## WORK TO COMPLETE
Return the lines of the data below exactly. Start at the first and end with the line containing "Formula, Case, Theory, Remark, ΔE_ads".

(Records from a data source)

Compound, Symmetry, Functional, Calculated band gap [eV]
LuNi₄Au intermetallic, "F4̄3m, #216", hybrid DFT (HSE06), 0.00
Simulation summary

Formula, Case, Theory, Remark, ΔE_ads before reaction (negative if bound) [eV], "Reaction energy ΔE, separated reactants → product [eV]"
otherwise hydrogen-covered silicon (001)-(2×1) surface with SB steps in the rebonded configuration, "reaction Si2Cl6(g) → Si2Cl5* + Cl* (dissociative adsorption) at two neighbouring rebonded atoms at a step's foot (bare Si and bare Si), 4.73 nm² surface cell", r2SCAN+rVV10, not checked against measurements, -1.27, -2.85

First-principles data

- hexagonal ZrNiGa (space group #189): DFT (r2SCAN) width of the photon-energy interval showing hyperbolic behaviour 0.36 eV, CIELAB chroma 2, L* 80, a* 0.00, colour coordinate b* 2, minimum ħω_p over polarizations 0.91 eV
- monoclinic Ti3Nb2Mo (space group #12), spin-orbit: if heavy: DFT (r2SCAN) lowest principal value of ρ_e-ph at 300 K from r2SCAN with any correction for spin-orbit interaction 54.36 μΩ·cm, resistivity along the most resistive direction divided by that along the least resistive (r²SCAN, any spin-orbit correction included) 1.66, Ziman resistivity ρ_e-ph at T = 77 K (r²SCAN plus SOC correction, if any) 10.62 μΩ·cm, phonon-limited TCR at 300 K (r2SCAN, including any SOC correction) 0.363 % per K, electron Drude lifetime τ_D at T = 300 K from r2SCAN, with spin–orbit correction if any 4.8 fs, plasma energy ħω_p (r2SCAN) 3.79 eV
- Ti3Nb2B6 (space group Cmmm): DFT (r2SCAN) ρ_calc 5.77 g/cm3, decomposition energy ΔE_d (compound minus competing phases) 0 meV atom⁻¹, atomization energy per atom 6.77 eV/atom, density of states at the Fermi energy 0.30 per eV per atom
- Mn3NiP2 (space group Pmc21): DFT (r2SCAN) B_0 98 GPa
- rhombohedral K5Sn2 (space group #166): r²SCAN+rVV10 (remark: the magnetic order is undecided) net magnetization 0.1 Bohr magnetons per atom
- half-Heusler ZrIrAs (space group #216): Boltzmann equation in r²SCAN r2SCAN Boltzmann-transport lattice thermal conductivity anisotropy (highest/lowest direction) at 300 K 1.00, minimum over directions of the lattice thermal conductivity κ_l at 300 K from r2SCAN Boltzmann transport 12.48 W m⁻¹ K⁻¹, mode-averaged phonon linewidth normalized by frequency at 300 K with the r2SCAN meta-GGA 0.6 %, orientation-averaged phonon thermal conductivity at 300 K from r²SCAN Boltzmann transport calculations 12.48 W m⁻¹ K⁻¹
- (221) L12 Ni3Pt surface: DFT (r2SCAN) surface energy per unit area 2.1 J/m2
- (11-20) rhombohedral CdGa4P4S surface (space group #160): r²SCAN+rVV10 surface energy per unit area 0.9 J/m2
- monoclinic CuMnO2, gap: HSE06, wavelength: 589, thickness: 50: r²SCAN+U calculated Kane energy parameter of the lowest vertical band-to-band transition 0.25 eV
- trigonal BiAlTeO6 (space group #149): AMSET without the carriers' screening of phonons (r²SCAN's bands fitted to HSE06's, with spin-orbit coupling) electron mobility at 900 K (AMSET) 3 cm2/V·s, n-type PF_max at 900 K calculated with AMSET 2.4 μW/(cm K²), S (AMSET, n_e = 10¹⁹ cm⁻³, T = 900 K) -406 μV K⁻¹, peak n-type ZT at 900 K with an assumed lattice thermal conductivity 0.18, electron mobility μ_e at 900 K along the second-highest-mobility axis (AMSET) 2 cm2/V·s, polar optical phonon scattering rate of electrons in the pure crystal at 900 K 745.3 per ps
- Ba2MgO3 (space group C2/c): DFT (r2SCAN) formation energy from the elements -2.8 eV/atom
- tetragonal SrAg6Sn2 (space group #123): DFT (r2SCAN) G-modulus 22 GPa, E 58 GPa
Calculated properties

harmonic transition-state theory on RPBE//rev-vdW-DF2 run on SiCl₂I₂(ads) → SiCl₂I(ads) + I(ads) on CoSi(100) with mixed Co/Si termination (remark: an adsorbed state has a lower form, perhaps behind a barrier) finished: log10 of the forward rate constant in s⁻¹ (200 °C) = 11.4, log10 of the forward rate constant in s⁻¹ (300 °C) = 11.6, log10 of the forward rate constant in s⁻¹ (400 °C) = 11.8
harmonic transition-state theory on rev-vdW-DF2 run on cyclo[CH₂CH₂CH₂CH₂CH]* → cyclo[CH₂CH₂CH₂CHCH]* + H* on Ir(111) (remark: this method missed its lab check on barriers) finished: log10 of the forward rate constant in s⁻¹ (200 °C) = 10.3, log10 of the forward rate constant in s⁻¹ (300 °C) = 10.8, log10 of the forward rate constant in s⁻¹ (400 °C) = 11.1, log10 of the backward rate constant in s⁻¹ (300 °C, per site at unit coverages) = 6.4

Simulation summary

| Formula | System | Theory | Remark | Electron affinity [eV] |
|---|---|---|---|---|
| PbO | sheet | HSE06@PBE | - | 1.95 |
| HfSeO | 2D form, both in-plane lattice constants changed by +1% | DFT-r2SCAN | doubtful | 2.22 |
| Mn2AsPS6 | sheet, +6% biaxial strain in its plane | DFT-r2SCAN | doubtful | 5.98 |
| tungsten molybdenum selenide (WMoSe4) | 2D form, both in-plane lattice constants changed by +3% | DFT-PBEsol | - | 4.10 |
| Sb4S3SeTe2 | 2D form, uniaxially strained in-plane by -1.2%, normal to a shortest lattice vector | DFT-PBEsol | doubtful | 4.53 |
| BiSbSeTe2 | sheet, +1% biaxial strain in its plane | r²SCAN+D3(BJ) | doubtful | 4.44 |
| cadmium iodide (CdI2) | 2D form | PBE+D3(BJ) | - | 3.85 |
| ZrSeTe | 2D form, both in-plane lattice constants changed by +2% | MS2 | doubtful | 4.85 |
| bismuth indium selenide (BiInSe3) | 2D form, uniaxially strained in-plane by +2.4%, normal to a shortest lattice vector | DFT-PBEsol | - | 4.96 |
| Ge2SiP3 | 2D form, both in-plane lattice constants changed by +1.5% | PBE+D3(BJ) | - | 4.10 |
| HgGeS2 | 2D form | DFT-HSE06 | doubtful | 5.55 |
| HfSSe | 2D form | DFT-PBEsol | - | 5.08 |
| ZrTe2I2 | 2D form | DFT (LDA) | - | 4.58 |
| tungsten molybdenum sulfide (WMoS4) | 2D form, +2% in-plane uniaxial strain perpendicular to the shortest lattice vector, other dimensions fixed | HSE06@PBE | - | 3.93 |
| Pb2SSe | 2D form, uniaxially strained in-plane by -1%, normal to a shortest lattice vector | HSE06@PBE | doubtful | 2.91 |
| GeBi2STe3 | sheet, +3% uniaxial strain in its plane, at right angles to a shortest lattice vector | DFT (LDA) | doubtful | 5.39 |
| SnGeSeTe | 2D form, uniaxially strained in-plane by +0.8%, normal to a shortest lattice vector | HSE06@PBE | doubtful | 3.09 |
| ScSbSe2Te | 2D form | HSE06+D3(BJ) | doubtful | 3.88 |
| Sn2SSe3 | sheet | DFT-PBE | - | 5.30 |
| GeSe | sheet, +3.2% biaxial strain in its plane | HSE06@PBE | - | 3.40 |
| B2PN | 2D form | DFT-r2SCAN | - | 2.97 |
| HfW2S3Se3 | 2D form, both in-plane lattice constants changed by +1% | DFT-PBE | doubtful | 5.35 |
| Li4OI2 | 2D form, both in-plane lattice constants changed by +2.25% | DFT-HSE06 | - | 1.34 |
| magnesium tin bromide (Mg2SnBr6) | 2D form, both in-plane lattice constants changed by +3% | DFT (LDA) | - | 4.08 |
| Hf6S10TeSe | 2D form, both in-plane lattice constants changed by +3% | DFT-HSE06 | - | 4.68 |
| HfZrS2Se2 | 2D form, both in-plane lattice constants changed by +3% | DFT-PBEsol | - | 5.24 |
| AlB3N2P2 | 2D form, both in-plane lattice constants changed by +1.5% | DFT-PBE | doubtful | 3.62 |
| SrO | sheet | DFT-PBEsol | - | 1.19 |
| SnScSbTe4 | 2D form | DFT-r2SCAN | doubtful | 3.89 |
| SnGeS2 | 2D form, uniaxially strained in-plane by -0.75%, normal to a shortest lattice vector | DFT (LDA) | - | 4.11 |
| lead titanium bromide (PbTiBr6) | 2D form, uniaxial strain of +1.6% parallel to the shortest primitive vector | DFT-PBEsol | - | 5.24 |
| GeSSe | sheet, +3% biaxial strain in its plane | DFT-PBEsol | doubtful | 6.08 |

## RESPONSE AREA
Compound, Symmetry, Functional, Calculated band gap [eV]
LuNi₄Au intermetallic, "F4̄3m, #216", hybrid DFT (HSE06), 0.00
Simulation summary

Formula, Case, Theory, Remark, ΔE_ads before reaction (negative if bound) [eV], "Reaction energy ΔE, separated reactants → product [eV]"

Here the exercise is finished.